[What is being asked] Each record must reappear in the answer exactly as it is written.

[Start of section]

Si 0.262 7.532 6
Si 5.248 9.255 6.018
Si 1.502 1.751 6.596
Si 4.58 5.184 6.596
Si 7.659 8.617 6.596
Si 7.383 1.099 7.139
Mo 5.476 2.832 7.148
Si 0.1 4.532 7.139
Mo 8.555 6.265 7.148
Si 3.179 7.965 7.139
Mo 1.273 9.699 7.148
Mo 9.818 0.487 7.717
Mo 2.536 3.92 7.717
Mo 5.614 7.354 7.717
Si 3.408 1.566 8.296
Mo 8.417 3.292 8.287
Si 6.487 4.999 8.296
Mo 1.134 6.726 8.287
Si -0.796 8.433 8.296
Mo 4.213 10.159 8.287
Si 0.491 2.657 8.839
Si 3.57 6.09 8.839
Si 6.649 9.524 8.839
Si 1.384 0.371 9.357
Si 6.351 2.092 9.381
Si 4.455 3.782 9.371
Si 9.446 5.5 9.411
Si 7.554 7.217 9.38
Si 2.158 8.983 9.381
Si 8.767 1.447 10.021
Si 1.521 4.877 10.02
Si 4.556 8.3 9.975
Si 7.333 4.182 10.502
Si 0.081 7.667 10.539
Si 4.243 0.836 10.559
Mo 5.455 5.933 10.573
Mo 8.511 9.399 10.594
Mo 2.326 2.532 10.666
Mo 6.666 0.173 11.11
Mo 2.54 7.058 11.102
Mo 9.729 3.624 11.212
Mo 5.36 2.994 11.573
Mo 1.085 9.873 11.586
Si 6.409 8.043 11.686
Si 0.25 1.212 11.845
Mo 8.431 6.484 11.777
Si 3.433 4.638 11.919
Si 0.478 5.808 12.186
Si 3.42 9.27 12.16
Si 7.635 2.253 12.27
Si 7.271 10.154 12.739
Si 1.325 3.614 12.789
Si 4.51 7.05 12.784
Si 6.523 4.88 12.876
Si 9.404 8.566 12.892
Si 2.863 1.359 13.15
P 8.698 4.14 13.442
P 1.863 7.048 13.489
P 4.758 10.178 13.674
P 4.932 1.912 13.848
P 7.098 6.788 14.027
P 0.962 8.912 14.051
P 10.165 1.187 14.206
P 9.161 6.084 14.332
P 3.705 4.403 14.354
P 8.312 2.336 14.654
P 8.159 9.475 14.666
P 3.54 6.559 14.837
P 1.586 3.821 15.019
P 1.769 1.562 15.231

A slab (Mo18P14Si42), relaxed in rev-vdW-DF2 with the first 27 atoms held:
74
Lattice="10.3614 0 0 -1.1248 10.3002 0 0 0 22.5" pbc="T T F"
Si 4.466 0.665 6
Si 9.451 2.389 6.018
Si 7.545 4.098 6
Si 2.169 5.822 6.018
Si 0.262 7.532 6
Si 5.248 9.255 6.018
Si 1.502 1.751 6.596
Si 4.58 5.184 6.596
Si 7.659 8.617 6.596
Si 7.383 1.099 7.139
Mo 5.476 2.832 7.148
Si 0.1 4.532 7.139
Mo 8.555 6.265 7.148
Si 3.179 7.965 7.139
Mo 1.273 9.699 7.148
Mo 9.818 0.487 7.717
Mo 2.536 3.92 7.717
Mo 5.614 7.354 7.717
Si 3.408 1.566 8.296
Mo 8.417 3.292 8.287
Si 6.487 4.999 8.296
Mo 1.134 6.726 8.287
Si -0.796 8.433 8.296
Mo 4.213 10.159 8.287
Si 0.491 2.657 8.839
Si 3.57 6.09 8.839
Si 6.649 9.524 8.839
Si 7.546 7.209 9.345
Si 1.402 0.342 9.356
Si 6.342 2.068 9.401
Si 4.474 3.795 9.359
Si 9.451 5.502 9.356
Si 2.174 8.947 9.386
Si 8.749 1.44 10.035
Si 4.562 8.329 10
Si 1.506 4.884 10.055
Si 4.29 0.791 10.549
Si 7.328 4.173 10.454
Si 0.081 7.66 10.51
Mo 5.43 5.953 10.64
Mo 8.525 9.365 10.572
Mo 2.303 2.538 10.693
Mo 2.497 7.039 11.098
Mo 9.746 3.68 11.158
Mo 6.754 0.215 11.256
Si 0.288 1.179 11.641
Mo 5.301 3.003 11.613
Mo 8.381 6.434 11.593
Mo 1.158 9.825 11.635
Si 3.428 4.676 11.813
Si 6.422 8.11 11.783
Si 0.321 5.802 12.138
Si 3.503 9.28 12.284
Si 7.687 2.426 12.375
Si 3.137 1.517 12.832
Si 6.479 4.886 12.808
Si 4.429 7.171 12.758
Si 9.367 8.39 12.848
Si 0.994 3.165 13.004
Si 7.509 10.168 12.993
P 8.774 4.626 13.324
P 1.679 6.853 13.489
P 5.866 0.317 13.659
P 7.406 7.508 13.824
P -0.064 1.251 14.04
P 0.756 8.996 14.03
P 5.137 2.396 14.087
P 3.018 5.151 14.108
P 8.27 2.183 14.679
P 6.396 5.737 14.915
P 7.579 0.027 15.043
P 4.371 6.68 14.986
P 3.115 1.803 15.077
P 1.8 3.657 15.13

[End of section]

[Expected output]
Si 0.262 7.532 6
Si 5.248 9.255 6.018
Si 1.502 1.751 6.596
Si 4.58 5.184 6.596
Si 7.659 8.617 6.596
Si 7.383 1.099 7.139
Mo 5.476 2.832 7.148
Si 0.1 4.532 7.139
Mo 8.555 6.265 7.148
Si 3.179 7.965 7.139
Mo 1.273 9.699 7.148
Mo 9.818 0.487 7.717
Mo 2.536 3.92 7.717
Mo 5.614 7.354 7.717
Si 3.408 1.566 8.296
Mo 8.417 3.292 8.287
Si 6.487 4.999 8.296
Mo 1.134 6.726 8.287
Si -0.796 8.433 8.296
Mo 4.213 10.159 8.287
Si 0.491 2.657 8.839
Si 3.57 6.09 8.839
Si 6.649 9.524 8.839
Si 1.384 0.371 9.357
Si 6.351 2.092 9.381
Si 4.455 3.782 9.371
Si 9.446 5.5 9.411
Si 7.554 7.217 9.38
Si 2.158 8.983 9.381
Si 8.767 1.447 10.021
Si 1.521 4.877 10.02
Si 4.556 8.3 9.975
Si 7.333 4.182 10.502
Si 0.081 7.667 10.539
Si 4.243 0.836 10.559
Mo 5.455 5.933 10.573
Mo 8.511 9.399 10.594
Mo 2.326 2.532 10.666
Mo 6.666 0.173 11.11
Mo 2.54 7.058 11.102
Mo 9.729 3.624 11.212
Mo 5.36 2.994 11.573
Mo 1.085 9.873 11.586
Si 6.409 8.043 11.686
Si 0.25 1.212 11.845
Mo 8.431 6.484 11.777
Si 3.433 4.638 11.919
Si 0.478 5.808 12.186
Si 3.42 9.27 12.16
Si 7.635 2.253 12.27
Si 7.271 10.154 12.739
Si 1.325 3.614 12.789
Si 4.51 7.05 12.784
Si 6.523 4.88 12.876
Si 9.404 8.566 12.892
Si 2.863 1.359 13.15
P 8.698 4.14 13.442
P 1.863 7.048 13.489
P 4.758 10.178 13.674
P 4.932 1.912 13.848
P 7.098 6.788 14.027
P 0.962 8.912 14.051
P 10.165 1.187 14.206
P 9.161 6.084 14.332
P 3.705 4.403 14.354
P 8.312 2.336 14.654
P 8.159 9.475 14.666
P 3.54 6.559 14.837
P 1.586 3.821 15.019
P 1.769 1.562 15.231

A slab (Mo18P14Si42), relaxed in rev-vdW-DF2 with the first 27 atoms held:
74
Lattice="10.3614 0 0 -1.1248 10.3002 0 0 0 22.5" pbc="T T F"
Si 4.466 0.665 6
Si 9.451 2.389 6.018
Si 7.545 4.098 6
Si 2.169 5.822 6.018
Si 0.262 7.532 6
Si 5.248 9.255 6.018
Si 1.502 1.751 6.596
Si 4.58 5.184 6.596
Si 7.659 8.617 6.596
Si 7.383 1.099 7.139
Mo 5.476 2.832 7.148
Si 0.1 4.532 7.139
Mo 8.555 6.265 7.148
Si 3.179 7.965 7.139
Mo 1.273 9.699 7.148
Mo 9.818 0.487 7.717
Mo 2.536 3.92 7.717
Mo 5.614 7.354 7.717
Si 3.408 1.566 8.296
Mo 8.417 3.292 8.287
Si 6.487 4.999 8.296
Mo 1.134 6.726 8.287
Si -0.796 8.433 8.296
Mo 4.213 10.159 8.287
Si 0.491 2.657 8.839
Si 3.57 6.09 8.839
Si 6.649 9.524 8.839
Si 7.546 7.209 9.345
Si 1.402 0.342 9.356
Si 6.342 2.068 9.401
Si 4.474 3.795 9.359
Si 9.451 5.502 9.356
Si 2.174 8.947 9.386
Si 8.749 1.44 10.035
Si 4.562 8.329 10
Si 1.506 4.884 10.055
Si 4.29 0.791 10.549
Si 7.328 4.173 10.454
Si 0.081 7.66 10.51
Mo 5.43 5.953 10.64
Mo 8.525 9.365 10.572
Mo 2.303 2.538 10.693
Mo 2.497 7.039 11.098
Mo 9.746 3.68 11.158
Mo 6.754 0.215 11.256
Si 0.288 1.179 11.641
Mo 5.301 3.003 11.613
Mo 8.381 6.434 11.593
Mo 1.158 9.825 11.635
Si 3.428 4.676 11.813
Si 6.422 8.11 11.783
Si 0.321 5.802 12.138
Si 3.503 9.28 12.284
Si 7.687 2.426 12.375
Si 3.137 1.517 12.832
Si 6.479 4.886 12.808
Si 4.429 7.171 12.758
Si 9.367 8.39 12.848
Si 0.994 3.165 13.004
Si 7.509 10.168 12.993
P 8.774 4.626 13.324
P 1.679 6.853 13.489
P 5.866 0.317 13.659
P 7.406 7.508 13.824
P -0.064 1.251 14.04
P 0.756 8.996 14.03
P 5.137 2.396 14.087
P 3.018 5.151 14.108
P 8.27 2.183 14.679
P 6.396 5.737 14.915
P 7.579 0.027 15.043
P 4.371 6.68 14.986
P 3.115 1.803 15.077
P 1.8 3.657 15.13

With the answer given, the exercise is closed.